WHAT YOU SHOULD DO
Going down the data below, set down exactly the line with "spectrum | 5.53 |" and each line after it through the line with "spectrum | 6.57 |"; no other lines.

[Collected data]
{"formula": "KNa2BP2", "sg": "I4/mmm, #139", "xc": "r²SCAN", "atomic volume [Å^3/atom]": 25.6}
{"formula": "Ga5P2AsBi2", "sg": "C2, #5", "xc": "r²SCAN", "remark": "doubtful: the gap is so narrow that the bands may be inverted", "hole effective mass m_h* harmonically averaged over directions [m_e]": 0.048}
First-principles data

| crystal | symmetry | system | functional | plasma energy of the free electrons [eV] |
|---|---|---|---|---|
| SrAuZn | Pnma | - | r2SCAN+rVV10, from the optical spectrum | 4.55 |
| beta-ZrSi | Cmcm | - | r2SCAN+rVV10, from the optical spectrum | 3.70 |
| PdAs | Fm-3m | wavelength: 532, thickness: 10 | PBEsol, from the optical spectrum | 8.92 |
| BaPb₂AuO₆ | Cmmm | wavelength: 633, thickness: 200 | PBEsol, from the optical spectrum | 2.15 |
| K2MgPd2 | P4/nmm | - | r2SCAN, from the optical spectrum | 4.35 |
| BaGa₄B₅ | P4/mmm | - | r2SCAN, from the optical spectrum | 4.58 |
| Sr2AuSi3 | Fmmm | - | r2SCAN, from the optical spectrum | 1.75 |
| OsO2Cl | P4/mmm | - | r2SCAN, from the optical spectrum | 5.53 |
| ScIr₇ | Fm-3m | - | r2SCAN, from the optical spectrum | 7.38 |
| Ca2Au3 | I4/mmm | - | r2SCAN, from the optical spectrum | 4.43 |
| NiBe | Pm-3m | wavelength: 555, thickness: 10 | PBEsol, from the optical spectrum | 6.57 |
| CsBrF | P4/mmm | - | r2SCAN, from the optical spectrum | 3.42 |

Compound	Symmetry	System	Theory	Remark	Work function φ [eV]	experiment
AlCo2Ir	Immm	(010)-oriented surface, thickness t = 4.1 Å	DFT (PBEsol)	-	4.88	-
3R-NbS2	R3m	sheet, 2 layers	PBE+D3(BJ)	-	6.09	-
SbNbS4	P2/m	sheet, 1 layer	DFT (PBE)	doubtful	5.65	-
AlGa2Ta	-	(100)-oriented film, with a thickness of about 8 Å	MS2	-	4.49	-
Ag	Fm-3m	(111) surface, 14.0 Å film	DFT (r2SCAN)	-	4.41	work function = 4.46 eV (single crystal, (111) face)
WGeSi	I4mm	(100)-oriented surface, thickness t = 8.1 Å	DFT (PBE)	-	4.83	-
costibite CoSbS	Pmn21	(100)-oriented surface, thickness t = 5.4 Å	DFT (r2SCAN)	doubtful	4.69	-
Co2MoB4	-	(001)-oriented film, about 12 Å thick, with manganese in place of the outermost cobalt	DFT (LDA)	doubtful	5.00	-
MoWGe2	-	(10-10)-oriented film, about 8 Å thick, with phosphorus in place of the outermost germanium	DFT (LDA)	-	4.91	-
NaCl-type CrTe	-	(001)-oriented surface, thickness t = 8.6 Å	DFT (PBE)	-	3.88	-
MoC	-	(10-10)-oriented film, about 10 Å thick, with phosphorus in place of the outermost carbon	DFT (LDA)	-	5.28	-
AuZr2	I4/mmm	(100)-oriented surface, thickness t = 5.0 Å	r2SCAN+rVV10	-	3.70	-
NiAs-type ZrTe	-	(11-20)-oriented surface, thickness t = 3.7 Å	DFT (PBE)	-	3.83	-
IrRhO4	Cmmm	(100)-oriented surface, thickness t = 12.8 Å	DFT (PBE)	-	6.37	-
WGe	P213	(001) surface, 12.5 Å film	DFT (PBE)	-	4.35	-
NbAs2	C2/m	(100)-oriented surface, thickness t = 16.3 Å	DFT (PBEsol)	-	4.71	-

OUTPUT OF THE EXERCISE
| OsO2Cl | P4/mmm | - | r2SCAN, from the optical spectrum | 5.53 |
| ScIr₇ | Fm-3m | - | r2SCAN, from the optical spectrum | 7.38 |
| Ca2Au3 | I4/mmm | - | r2SCAN, from the optical spectrum | 4.43 |
| NiBe | Pm-3m | wavelength: 555, thickness: 10 | PBEsol, from the optical spectrum | 6.57 |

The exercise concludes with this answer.